▶ **Exercise objective**
All that should be output is the block of lines below from the line with "A: The 0/-1 level" to the line with "A: The ε(+1/0) − E_V is 0.98 eV.", both included, exactly as written.

▶ **The records**
+++

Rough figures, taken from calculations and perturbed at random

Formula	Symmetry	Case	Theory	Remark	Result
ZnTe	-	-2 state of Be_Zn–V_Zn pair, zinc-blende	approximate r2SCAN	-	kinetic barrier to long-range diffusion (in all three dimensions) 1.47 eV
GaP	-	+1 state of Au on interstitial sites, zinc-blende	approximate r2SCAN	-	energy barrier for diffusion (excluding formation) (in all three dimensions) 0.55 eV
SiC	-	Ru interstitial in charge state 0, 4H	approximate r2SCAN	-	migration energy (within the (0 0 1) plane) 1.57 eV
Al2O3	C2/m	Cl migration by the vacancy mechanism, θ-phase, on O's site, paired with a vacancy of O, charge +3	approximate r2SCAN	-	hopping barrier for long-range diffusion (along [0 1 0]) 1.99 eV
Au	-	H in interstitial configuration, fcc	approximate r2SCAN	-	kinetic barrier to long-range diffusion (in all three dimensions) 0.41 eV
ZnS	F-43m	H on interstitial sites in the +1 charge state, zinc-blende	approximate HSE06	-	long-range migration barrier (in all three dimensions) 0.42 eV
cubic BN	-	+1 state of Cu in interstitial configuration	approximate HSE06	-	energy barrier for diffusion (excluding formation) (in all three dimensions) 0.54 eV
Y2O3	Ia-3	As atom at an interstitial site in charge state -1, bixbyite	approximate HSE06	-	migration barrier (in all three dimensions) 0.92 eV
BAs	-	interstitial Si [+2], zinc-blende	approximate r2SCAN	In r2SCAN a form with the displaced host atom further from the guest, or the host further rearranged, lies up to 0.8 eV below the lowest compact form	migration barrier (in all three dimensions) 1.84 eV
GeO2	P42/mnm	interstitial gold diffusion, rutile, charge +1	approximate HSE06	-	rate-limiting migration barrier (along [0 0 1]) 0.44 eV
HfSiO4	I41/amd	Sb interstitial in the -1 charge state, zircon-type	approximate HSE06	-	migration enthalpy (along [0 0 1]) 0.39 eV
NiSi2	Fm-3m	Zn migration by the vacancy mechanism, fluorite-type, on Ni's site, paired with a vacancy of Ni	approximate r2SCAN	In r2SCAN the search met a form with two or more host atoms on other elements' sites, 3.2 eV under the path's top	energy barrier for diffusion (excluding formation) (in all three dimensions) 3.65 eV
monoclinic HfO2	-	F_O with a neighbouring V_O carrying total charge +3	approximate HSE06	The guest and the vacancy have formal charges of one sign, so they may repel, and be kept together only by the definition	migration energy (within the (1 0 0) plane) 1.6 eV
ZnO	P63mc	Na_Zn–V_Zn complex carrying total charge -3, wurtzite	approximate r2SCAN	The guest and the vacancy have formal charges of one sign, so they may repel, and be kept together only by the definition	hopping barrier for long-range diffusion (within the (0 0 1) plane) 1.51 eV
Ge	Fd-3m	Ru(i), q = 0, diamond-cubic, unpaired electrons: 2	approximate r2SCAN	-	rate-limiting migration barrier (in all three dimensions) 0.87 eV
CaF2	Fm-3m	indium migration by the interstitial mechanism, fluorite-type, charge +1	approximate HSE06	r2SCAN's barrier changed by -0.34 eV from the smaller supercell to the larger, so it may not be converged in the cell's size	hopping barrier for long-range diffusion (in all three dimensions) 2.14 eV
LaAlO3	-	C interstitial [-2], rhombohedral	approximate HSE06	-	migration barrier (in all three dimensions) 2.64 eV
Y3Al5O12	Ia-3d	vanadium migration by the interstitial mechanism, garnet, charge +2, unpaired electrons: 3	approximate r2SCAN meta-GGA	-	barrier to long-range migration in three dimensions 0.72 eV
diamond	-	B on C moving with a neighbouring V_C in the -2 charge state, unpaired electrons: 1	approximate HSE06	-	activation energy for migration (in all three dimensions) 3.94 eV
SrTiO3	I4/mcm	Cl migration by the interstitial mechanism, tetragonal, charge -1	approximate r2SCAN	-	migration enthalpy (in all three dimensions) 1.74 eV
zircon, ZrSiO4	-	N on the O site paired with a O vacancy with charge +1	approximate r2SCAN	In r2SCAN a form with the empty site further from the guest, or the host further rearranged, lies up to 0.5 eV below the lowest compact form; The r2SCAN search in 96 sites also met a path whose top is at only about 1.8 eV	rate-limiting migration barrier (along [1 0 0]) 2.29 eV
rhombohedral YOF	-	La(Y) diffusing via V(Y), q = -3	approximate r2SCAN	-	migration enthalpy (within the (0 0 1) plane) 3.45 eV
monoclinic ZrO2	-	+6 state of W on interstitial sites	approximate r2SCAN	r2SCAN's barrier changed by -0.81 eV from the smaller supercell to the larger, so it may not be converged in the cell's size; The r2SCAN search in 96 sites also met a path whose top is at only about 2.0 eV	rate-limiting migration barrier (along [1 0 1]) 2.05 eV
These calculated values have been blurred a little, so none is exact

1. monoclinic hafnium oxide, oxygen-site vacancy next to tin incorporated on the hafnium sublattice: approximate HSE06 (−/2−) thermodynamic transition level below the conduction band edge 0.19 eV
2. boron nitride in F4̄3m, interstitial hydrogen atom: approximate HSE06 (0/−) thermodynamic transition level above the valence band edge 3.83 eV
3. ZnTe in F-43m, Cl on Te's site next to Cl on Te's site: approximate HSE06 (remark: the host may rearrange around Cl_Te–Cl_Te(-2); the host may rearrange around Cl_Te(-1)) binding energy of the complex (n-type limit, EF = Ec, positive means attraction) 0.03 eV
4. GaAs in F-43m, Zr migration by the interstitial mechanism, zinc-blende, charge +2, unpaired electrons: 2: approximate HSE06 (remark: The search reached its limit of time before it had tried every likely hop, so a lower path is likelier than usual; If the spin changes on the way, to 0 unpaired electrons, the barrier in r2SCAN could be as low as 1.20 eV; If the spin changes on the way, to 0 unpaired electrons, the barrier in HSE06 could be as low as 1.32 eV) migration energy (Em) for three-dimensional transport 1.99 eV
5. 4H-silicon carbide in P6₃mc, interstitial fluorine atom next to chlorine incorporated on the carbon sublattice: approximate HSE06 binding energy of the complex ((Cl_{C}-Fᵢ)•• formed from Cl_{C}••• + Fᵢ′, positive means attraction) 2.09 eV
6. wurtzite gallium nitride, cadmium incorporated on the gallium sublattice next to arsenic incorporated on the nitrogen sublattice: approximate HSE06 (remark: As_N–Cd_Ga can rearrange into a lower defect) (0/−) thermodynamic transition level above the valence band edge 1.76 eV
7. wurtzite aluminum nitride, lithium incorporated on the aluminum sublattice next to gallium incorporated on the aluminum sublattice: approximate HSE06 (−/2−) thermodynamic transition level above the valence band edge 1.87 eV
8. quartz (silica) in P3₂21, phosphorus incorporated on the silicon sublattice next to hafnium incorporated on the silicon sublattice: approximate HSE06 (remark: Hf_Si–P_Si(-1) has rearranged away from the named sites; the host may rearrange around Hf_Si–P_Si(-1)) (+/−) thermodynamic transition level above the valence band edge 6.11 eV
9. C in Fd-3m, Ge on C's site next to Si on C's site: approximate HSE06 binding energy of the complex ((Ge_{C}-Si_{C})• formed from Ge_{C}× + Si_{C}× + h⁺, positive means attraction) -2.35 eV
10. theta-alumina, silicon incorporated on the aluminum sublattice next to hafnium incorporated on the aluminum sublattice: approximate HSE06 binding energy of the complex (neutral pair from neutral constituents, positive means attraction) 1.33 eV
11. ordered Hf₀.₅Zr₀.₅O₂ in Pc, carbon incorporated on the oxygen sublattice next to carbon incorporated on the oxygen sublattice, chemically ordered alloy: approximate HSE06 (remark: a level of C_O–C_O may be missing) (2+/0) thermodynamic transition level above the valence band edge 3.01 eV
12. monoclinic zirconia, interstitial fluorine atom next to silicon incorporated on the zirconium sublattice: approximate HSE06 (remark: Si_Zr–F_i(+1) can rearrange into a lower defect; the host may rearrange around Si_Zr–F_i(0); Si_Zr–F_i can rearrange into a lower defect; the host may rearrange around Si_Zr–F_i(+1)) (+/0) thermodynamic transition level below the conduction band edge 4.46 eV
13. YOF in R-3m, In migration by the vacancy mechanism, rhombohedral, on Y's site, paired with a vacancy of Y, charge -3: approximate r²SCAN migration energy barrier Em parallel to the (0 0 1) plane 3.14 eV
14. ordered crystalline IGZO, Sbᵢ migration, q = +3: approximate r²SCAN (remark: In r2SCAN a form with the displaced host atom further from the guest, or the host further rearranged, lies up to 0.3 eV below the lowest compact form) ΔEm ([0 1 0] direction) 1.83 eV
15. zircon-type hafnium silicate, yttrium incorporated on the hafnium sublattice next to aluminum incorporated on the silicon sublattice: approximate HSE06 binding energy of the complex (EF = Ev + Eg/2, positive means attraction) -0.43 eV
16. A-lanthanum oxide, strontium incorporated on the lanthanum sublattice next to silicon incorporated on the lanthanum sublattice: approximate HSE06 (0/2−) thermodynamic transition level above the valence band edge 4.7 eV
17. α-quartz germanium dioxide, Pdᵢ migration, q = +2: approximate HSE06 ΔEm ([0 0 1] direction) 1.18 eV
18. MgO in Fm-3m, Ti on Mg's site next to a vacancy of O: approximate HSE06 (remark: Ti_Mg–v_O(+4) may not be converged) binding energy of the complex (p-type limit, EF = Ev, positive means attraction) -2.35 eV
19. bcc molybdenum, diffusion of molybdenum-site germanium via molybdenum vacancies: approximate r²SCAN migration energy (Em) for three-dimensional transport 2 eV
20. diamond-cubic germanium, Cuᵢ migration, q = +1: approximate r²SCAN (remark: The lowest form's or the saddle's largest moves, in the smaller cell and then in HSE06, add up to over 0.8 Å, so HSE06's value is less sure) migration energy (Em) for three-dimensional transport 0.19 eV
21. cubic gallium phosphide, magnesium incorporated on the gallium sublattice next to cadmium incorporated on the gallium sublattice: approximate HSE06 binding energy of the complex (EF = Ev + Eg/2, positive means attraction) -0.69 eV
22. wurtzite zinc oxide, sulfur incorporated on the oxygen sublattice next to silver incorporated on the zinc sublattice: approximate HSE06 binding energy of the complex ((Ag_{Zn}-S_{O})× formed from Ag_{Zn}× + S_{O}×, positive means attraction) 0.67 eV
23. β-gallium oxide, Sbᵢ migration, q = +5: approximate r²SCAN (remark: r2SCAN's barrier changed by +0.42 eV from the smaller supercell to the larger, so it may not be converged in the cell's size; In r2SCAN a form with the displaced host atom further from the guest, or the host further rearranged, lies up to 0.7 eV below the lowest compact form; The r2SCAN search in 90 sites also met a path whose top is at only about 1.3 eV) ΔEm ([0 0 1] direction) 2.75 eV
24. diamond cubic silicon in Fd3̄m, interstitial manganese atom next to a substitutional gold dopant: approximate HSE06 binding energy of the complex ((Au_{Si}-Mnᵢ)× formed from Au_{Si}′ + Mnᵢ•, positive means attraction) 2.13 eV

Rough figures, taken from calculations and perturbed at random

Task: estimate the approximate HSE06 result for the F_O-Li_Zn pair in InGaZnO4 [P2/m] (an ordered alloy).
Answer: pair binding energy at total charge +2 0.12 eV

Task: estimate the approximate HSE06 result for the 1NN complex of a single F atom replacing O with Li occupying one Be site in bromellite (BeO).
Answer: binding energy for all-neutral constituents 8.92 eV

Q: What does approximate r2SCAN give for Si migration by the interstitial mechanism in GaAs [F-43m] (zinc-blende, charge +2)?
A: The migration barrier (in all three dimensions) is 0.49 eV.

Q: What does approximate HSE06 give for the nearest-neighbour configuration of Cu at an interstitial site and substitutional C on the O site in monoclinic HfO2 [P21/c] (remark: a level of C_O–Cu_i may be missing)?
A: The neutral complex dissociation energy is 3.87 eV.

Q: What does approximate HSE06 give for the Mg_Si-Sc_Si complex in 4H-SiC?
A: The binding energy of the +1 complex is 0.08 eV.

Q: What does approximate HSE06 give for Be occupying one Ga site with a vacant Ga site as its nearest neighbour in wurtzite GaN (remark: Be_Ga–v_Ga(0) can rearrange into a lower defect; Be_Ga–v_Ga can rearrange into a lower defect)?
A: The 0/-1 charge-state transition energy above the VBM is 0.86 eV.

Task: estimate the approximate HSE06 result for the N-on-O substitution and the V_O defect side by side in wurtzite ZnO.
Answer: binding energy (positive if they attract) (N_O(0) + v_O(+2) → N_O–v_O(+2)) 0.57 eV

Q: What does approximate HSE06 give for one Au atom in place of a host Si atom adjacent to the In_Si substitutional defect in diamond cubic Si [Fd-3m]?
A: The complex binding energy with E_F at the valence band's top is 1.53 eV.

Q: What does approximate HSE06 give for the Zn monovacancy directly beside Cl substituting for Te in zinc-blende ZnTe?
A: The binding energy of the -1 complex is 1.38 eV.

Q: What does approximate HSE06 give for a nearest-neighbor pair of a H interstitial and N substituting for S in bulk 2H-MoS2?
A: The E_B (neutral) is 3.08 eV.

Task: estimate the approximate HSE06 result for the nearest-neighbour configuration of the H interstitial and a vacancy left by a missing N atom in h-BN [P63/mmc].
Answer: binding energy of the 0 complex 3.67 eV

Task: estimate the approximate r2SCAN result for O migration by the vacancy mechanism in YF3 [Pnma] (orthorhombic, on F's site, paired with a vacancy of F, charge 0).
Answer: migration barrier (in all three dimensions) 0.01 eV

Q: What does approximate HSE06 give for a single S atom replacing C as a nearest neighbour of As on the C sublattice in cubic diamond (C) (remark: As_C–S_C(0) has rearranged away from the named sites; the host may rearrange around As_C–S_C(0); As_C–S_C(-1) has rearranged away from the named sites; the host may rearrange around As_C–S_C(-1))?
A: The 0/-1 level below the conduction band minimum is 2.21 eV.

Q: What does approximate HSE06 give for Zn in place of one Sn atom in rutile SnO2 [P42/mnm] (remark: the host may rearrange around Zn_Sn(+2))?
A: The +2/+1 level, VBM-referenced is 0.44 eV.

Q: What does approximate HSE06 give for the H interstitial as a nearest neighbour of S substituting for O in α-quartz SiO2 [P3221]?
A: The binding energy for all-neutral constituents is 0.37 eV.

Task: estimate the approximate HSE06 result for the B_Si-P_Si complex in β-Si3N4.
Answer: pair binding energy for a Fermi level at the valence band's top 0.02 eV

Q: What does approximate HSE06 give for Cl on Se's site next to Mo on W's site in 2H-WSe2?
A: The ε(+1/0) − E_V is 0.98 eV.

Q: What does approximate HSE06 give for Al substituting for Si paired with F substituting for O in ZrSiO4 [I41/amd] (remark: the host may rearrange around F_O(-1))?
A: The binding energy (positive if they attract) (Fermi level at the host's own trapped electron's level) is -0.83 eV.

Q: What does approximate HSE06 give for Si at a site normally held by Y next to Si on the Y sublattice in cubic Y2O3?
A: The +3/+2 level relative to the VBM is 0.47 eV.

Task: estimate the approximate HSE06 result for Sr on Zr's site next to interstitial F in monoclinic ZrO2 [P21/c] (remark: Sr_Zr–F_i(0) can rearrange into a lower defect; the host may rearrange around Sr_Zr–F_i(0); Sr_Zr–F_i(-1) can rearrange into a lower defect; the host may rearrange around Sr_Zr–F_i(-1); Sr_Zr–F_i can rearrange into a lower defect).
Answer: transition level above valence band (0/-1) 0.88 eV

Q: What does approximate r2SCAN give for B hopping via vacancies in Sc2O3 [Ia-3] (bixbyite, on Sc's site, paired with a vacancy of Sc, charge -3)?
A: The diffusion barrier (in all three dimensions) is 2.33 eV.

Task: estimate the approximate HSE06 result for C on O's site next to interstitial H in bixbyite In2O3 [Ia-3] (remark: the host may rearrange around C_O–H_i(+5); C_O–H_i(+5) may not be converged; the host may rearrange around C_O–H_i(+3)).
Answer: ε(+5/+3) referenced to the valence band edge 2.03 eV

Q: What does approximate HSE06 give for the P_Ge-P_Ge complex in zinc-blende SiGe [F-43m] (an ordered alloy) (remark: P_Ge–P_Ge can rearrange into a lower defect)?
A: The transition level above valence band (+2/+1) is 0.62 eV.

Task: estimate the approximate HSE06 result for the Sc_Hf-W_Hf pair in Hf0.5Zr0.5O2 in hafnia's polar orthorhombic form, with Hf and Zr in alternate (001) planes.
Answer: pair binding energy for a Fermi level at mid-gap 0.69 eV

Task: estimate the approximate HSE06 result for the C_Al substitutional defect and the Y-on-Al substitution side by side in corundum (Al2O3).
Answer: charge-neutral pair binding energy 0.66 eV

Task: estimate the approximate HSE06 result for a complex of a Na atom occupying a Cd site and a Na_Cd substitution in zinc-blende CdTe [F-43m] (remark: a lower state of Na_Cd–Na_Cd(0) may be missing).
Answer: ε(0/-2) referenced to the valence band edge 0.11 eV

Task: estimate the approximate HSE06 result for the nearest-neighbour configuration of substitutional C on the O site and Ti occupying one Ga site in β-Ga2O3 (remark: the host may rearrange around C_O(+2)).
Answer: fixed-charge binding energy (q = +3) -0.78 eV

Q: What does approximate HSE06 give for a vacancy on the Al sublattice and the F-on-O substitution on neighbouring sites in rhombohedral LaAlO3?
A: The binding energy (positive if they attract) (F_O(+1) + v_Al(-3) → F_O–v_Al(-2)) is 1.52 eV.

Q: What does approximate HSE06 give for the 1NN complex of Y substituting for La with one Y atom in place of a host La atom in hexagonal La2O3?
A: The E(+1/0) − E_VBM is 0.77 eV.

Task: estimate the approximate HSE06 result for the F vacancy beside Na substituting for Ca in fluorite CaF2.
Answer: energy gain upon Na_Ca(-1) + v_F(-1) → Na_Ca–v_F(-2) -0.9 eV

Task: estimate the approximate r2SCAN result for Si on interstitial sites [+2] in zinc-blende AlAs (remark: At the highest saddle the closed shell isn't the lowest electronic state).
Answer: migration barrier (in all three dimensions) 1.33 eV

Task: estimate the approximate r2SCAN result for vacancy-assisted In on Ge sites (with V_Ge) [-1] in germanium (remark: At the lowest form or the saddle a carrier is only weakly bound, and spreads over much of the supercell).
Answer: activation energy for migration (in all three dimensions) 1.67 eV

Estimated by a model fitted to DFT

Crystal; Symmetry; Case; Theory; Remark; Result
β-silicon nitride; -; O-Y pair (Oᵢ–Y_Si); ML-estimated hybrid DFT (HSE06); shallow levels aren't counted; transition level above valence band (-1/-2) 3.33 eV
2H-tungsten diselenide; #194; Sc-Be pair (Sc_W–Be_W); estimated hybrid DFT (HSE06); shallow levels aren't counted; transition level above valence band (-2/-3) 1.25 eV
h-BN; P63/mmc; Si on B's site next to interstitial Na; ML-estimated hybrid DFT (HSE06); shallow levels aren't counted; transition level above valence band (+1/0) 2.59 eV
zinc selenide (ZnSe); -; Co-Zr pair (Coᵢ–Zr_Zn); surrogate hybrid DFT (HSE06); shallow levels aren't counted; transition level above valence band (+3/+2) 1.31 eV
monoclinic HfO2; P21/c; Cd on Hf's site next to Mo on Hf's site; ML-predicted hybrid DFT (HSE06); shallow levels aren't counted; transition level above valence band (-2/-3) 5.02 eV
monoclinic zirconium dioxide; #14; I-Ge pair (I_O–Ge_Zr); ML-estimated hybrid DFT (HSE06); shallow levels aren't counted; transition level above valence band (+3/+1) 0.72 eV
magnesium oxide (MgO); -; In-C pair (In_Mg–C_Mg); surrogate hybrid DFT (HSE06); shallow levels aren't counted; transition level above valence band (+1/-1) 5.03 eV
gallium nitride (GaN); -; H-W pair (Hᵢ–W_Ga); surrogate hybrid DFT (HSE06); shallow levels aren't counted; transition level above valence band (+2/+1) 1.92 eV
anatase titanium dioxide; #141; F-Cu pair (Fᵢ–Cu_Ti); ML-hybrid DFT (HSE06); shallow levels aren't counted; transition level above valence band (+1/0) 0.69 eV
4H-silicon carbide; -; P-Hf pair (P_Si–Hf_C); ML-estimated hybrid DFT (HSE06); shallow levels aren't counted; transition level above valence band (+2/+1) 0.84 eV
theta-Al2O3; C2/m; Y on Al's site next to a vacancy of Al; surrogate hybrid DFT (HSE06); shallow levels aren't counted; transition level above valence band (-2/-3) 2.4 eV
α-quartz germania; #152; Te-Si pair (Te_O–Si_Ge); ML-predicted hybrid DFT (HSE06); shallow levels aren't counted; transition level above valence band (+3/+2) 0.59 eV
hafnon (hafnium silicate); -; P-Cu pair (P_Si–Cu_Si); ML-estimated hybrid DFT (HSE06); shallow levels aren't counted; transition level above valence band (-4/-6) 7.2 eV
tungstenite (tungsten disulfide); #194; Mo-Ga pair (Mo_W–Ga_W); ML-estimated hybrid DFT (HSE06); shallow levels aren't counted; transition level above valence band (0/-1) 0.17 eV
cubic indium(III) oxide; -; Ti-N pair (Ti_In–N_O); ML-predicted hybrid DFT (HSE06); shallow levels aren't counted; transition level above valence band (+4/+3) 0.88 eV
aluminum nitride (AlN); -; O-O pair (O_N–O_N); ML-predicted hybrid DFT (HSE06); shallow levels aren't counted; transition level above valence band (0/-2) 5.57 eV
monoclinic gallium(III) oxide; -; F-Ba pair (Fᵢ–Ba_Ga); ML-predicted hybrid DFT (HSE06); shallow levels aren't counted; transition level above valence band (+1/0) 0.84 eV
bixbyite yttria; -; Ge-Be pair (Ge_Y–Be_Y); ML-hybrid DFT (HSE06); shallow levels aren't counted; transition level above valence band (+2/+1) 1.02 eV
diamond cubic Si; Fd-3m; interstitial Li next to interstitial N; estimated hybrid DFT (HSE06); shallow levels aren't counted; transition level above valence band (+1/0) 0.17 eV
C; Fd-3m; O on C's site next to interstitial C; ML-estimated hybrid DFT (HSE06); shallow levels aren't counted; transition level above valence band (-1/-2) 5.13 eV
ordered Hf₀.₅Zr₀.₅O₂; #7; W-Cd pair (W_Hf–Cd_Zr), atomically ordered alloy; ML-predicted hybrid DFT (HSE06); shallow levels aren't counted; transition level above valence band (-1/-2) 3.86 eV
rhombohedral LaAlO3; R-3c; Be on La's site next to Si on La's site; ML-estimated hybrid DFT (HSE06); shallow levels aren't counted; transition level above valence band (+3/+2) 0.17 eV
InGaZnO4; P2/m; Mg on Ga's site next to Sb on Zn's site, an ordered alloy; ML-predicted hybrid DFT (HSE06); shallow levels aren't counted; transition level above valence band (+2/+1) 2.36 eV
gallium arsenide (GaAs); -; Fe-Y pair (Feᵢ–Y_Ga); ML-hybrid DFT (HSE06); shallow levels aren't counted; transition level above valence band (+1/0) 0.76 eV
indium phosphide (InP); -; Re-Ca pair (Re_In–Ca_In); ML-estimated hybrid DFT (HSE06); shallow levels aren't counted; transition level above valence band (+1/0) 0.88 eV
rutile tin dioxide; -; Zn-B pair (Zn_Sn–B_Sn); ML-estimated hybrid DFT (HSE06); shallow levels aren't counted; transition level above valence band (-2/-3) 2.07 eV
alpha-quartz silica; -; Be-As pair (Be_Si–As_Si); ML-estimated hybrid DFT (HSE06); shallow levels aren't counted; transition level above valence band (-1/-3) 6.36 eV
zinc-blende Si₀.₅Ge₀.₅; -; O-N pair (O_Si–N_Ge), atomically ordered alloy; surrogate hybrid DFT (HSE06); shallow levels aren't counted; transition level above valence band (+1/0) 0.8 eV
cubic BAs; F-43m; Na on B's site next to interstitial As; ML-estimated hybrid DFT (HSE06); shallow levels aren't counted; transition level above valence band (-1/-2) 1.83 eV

+++

▶ **Output for this task**
A: The 0/-1 level below the conduction band minimum is 2.21 eV.

Q: What does approximate HSE06 give for Zn in place of one Sn atom in rutile SnO2 [P42/mnm] (remark: the host may rearrange around Zn_Sn(+2))?
A: The +2/+1 level, VBM-referenced is 0.44 eV.

Q: What does approximate HSE06 give for the H interstitial as a nearest neighbour of S substituting for O in α-quartz SiO2 [P3221]?
A: The binding energy for all-neutral constituents is 0.37 eV.

Task: estimate the approximate HSE06 result for the B_Si-P_Si complex in β-Si3N4.
Answer: pair binding energy for a Fermi level at the valence band's top 0.02 eV

Q: What does approximate HSE06 give for Cl on Se's site next to Mo on W's site in 2H-WSe2?
A: The ε(+1/0) − E_V is 0.98 eV.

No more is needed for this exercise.